Problem to solve
Restate the records in full, keeping every word as it is.

Records supplied
Q: What does ML-r2SCAN+rVV10 give for monoclinic CsRbIn$_{2}$Sb$_{8}$ (P2, monoclinic) (temperature: 300)?
A: The mean lattice thermal conductivity with one isotope of each element at 300 K by the Boltzmann equation in r2SCAN is 0.6 W/(m K).

Task: estimate the ML-r2SCAN+rVV10 with HSE06 band edges result for Sb$_\text{i}$ in tetragonal ScAlSb$_{2}$ (P$\bar{4}$m2, tetragonal) (at the defect's most favorable μ limit) (remark: further charges may be stable).
Answer: formation energy with Fermi level in mid gap 1.7 eV

Q: What does ML-r2SCAN+rVV10 give for neutral V$_\text{Te}$ in orthorhombic Ge$_{2}$Te (Pmma, orthorhombic) (Te-rich growth conditions)?
A: The defect formation energy is 1.7 eV.

Q: What does ML-r2SCAN+rVV10 with HSE06 band edges give for Fm-3m Co(110) on F-43m GaSb(100) (remark: this method failed a lab check)?
A: The electron barrier is 0.6 eV.

Q: What does ML-r2SCAN give for rhombohedral AgTi$_{2}$(VO$_{4}$)$_{3}$ (R$\bar{3}$c, rhombohedral)?
A: The mean electron mass is 2.2 electron masses.

Task: estimate the ML-r2SCAN+rVV10 result for the (131) orthorhombic SiClF$_{3}$ surface (Cmc2$_{1}$, orthorhombic).
Answer: surface energy 0.1 J/m²

Q: What does ML-r2SCAN+rVV10 give for monoclinic Ti(CO$_{3}$)$_{2}$ (P2$_{1}$/c, monoclinic)?
A: The shear modulus is 29 GPa.

Task: estimate the ML-r2SCAN+rVV10 with HSE06 band edges result for an IrO$_{2}$ (110) contact to Ca$_{2}$Sn (001) (remark: this method failed a lab check).
Answer: electron barrier 0.6 eV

Predictions of a model fitted to DFT for possibly hypothetical materials (not first-principles results):

Within ML-PBEsol, the (103) facet of lanthanum boride LaB<sub>9</sub> (space group I-4m2, #119) is found to have a γ<sub>surf</sub> of 2.4 J/m².

The (104) facet of lanthanum iron copper germanide LaFeCu<sub>2</sub>Ge (space group P4/nmm, #129) was studied in ML-r²SCAN, where its γ<sub>surf</sub> equals 1.3 J/m².

Within ML-r²SCAN, the (2-1-12) facet of Na<sub>2</sub>HfTeO<sub>6</sub> (space group P-31c, #163) is found to have a γ<sub>surf</sub> of 0.9 J/m².

Within ML-r2SCAN+rVV10, the (10-11) facet of cesium thallium tin selenide Cs<sub>3</sub>TlSn<sub>4</sub>Se<sub>6</sub> (space group R3, #146) is found to have a γ<sub>surf</sub> of 0.3 J/m².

Surrogate-model predictions for possibly hypothetical materials:

Formula, Symmetry, System, Functional, Formation energy of a pair of neighbouring anti-site defects [eV]
Be6SiSn2Ge3As12, Fdd2, "Ge and Si on each other's sites, charge: 0", ML-r2SCAN, -0.11
Hf6PtC4, C2/m, "platinum–carbon anti-site defect pair, charge: 0", ML-r2SCAN, 2.68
According to ML-r2SCAN, the (0001) surface of Ti5Ga2C3 [R-3m] has an E_ads(H) from r2SCAN of -1.57 eV.
According to ML-r2SCAN, the B_C–C_B double antisite in tetragonal Pt2YB2C [I4/mmm] (charge: 0) has a close anti-site pair energy of 0.45 eV.
At the ML-r2SCAN level, the (001) surface of Ti2CoSb [P4/mmm] shows a surface formation energy of 0.83 J m⁻².
At the ML-r2SCAN with HSE06's shift level, non-crystalline Ta-B-O (cation ratio Ta:B = 94:6) (remark: a learned potential made the glass; this method failed a lab check) shows an estimated Tauc optical gap of 4.68 eV.
At the ML-r2SCAN level, tetragonal W3Sc3Li12I6N11 [I4_1/a] shows a hole mass of 2.37 m_0.
According to ML-r2SCAN, the Pd2B/Si(110) interface, with segregated Se has an interfacial energy per unit area (γ_int) of 0.06 J m⁻².
At the ML-r2SCAN+rVV10 level, the Bi2O2Se(112)/BeSe(110) interface (remark: this method failed a lab check) shows a work of separation per unit area of 0.55 J m⁻².
At the ML-r2SCAN+rVV10 level, In4SnSe2S6 [R3m] shows a conduction-band effective mass of 0.166 m_0.
According to ML-r2SCAN+rVV10, V_Sc^{0} in rhombohedral ScYTe3 [R3m] (Sc-rich conditions) has an E_f of 5.50 eV.
According to ML-r2SCAN with HSE06's shift, non-crystalline Si23.4Ca17O51.3N8.3 (remark: a learned potential made the glass; this method failed a lab check) has an estimated Tauc optical gap of 5.68 eV.
At the ML-r2SCAN+rVV10 level, the Fe(110)/Hf(0001) interface (remark: this method failed a lab check) shows a work of separation per unit area of 4.63 J m⁻².
At the ML-r2SCAN+rVV10 with HSE06 band edges level, Zn(0001) on top of CaSO4(001) (remark: this method failed a lab check) shows an n-SBH of 3.62 eV.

Solution to this task
Q: What does ML-r2SCAN+rVV10 give for monoclinic CsRbIn$_{2}$Sb$_{8}$ (P2, monoclinic) (temperature: 300)?
A: The mean lattice thermal conductivity with one isotope of each element at 300 K by the Boltzmann equation in r2SCAN is 0.6 W/(m K).

Task: estimate the ML-r2SCAN+rVV10 with HSE06 band edges result for Sb$_\text{i}$ in tetragonal ScAlSb$_{2}$ (P$\bar{4}$m2, tetragonal) (at the defect's most favorable μ limit) (remark: further charges may be stable).
Answer: formation energy with Fermi level in mid gap 1.7 eV

Q: What does ML-r2SCAN+rVV10 give for neutral V$_\text{Te}$ in orthorhombic Ge$_{2}$Te (Pmma, orthorhombic) (Te-rich growth conditions)?
A: The defect formation energy is 1.7 eV.

Q: What does ML-r2SCAN+rVV10 with HSE06 band edges give for Fm-3m Co(110) on F-43m GaSb(100) (remark: this method failed a lab check)?
A: The electron barrier is 0.6 eV.

Q: What does ML-r2SCAN give for rhombohedral AgTi$_{2}$(VO$_{4}$)$_{3}$ (R$\bar{3}$c, rhombohedral)?
A: The mean electron mass is 2.2 electron masses.

Task: estimate the ML-r2SCAN+rVV10 result for the (131) orthorhombic SiClF$_{3}$ surface (Cmc2$_{1}$, orthorhombic).
Answer: surface energy 0.1 J/m²

Q: What does ML-r2SCAN+rVV10 give for monoclinic Ti(CO$_{3}$)$_{2}$ (P2$_{1}$/c, monoclinic)?
A: The shear modulus is 29 GPa.

Task: estimate the ML-r2SCAN+rVV10 with HSE06 band edges result for an IrO$_{2}$ (110) contact to Ca$_{2}$Sn (001) (remark: this method failed a lab check).
Answer: electron barrier 0.6 eV

Predictions of a model fitted to DFT for possibly hypothetical materials (not first-principles results):

Within ML-PBEsol, the (103) facet of lanthanum boride LaB<sub>9</sub> (space group I-4m2, #119) is found to have a γ<sub>surf</sub> of 2.4 J/m².

The (104) facet of lanthanum iron copper germanide LaFeCu<sub>2</sub>Ge (space group P4/nmm, #129) was studied in ML-r²SCAN, where its γ<sub>surf</sub> equals 1.3 J/m².

Within ML-r²SCAN, the (2-1-12) facet of Na<sub>2</sub>HfTeO<sub>6</sub> (space group P-31c, #163) is found to have a γ<sub>surf</sub> of 0.9 J/m².

Within ML-r2SCAN+rVV10, the (10-11) facet of cesium thallium tin selenide Cs<sub>3</sub>TlSn<sub>4</sub>Se<sub>6</sub> (space group R3, #146) is found to have a γ<sub>surf</sub> of 0.3 J/m².

Surrogate-model predictions for possibly hypothetical materials:

Formula, Symmetry, System, Functional, Formation energy of a pair of neighbouring anti-site defects [eV]
Be6SiSn2Ge3As12, Fdd2, "Ge and Si on each other's sites, charge: 0", ML-r2SCAN, -0.11
Hf6PtC4, C2/m, "platinum–carbon anti-site defect pair, charge: 0", ML-r2SCAN, 2.68
According to ML-r2SCAN, the (0001) surface of Ti5Ga2C3 [R-3m] has an E_ads(H) from r2SCAN of -1.57 eV.
According to ML-r2SCAN, the B_C–C_B double antisite in tetragonal Pt2YB2C [I4/mmm] (charge: 0) has a close anti-site pair energy of 0.45 eV.
At the ML-r2SCAN level, the (001) surface of Ti2CoSb [P4/mmm] shows a surface formation energy of 0.83 J m⁻².
At the ML-r2SCAN with HSE06's shift level, non-crystalline Ta-B-O (cation ratio Ta:B = 94:6) (remark: a learned potential made the glass; this method failed a lab check) shows an estimated Tauc optical gap of 4.68 eV.
At the ML-r2SCAN level, tetragonal W3Sc3Li12I6N11 [I4_1/a] shows a hole mass of 2.37 m_0.
According to ML-r2SCAN, the Pd2B/Si(110) interface, with segregated Se has an interfacial energy per unit area (γ_int) of 0.06 J m⁻².
At the ML-r2SCAN+rVV10 level, the Bi2O2Se(112)/BeSe(110) interface (remark: this method failed a lab check) shows a work of separation per unit area of 0.55 J m⁻².
At the ML-r2SCAN+rVV10 level, In4SnSe2S6 [R3m] shows a conduction-band effective mass of 0.166 m_0.
According to ML-r2SCAN+rVV10, V_Sc^{0} in rhombohedral ScYTe3 [R3m] (Sc-rich conditions) has an E_f of 5.50 eV.
According to ML-r2SCAN with HSE06's shift, non-crystalline Si23.4Ca17O51.3N8.3 (remark: a learned potential made the glass; this method failed a lab check) has an estimated Tauc optical gap of 5.68 eV.
At the ML-r2SCAN+rVV10 level, the Fe(110)/Hf(0001) interface (remark: this method failed a lab check) shows a work of separation per unit area of 4.63 J m⁻².
At the ML-r2SCAN+rVV10 with HSE06 band edges level, Zn(0001) on top of CaSO4(001) (remark: this method failed a lab check) shows an n-SBH of 3.62 eV.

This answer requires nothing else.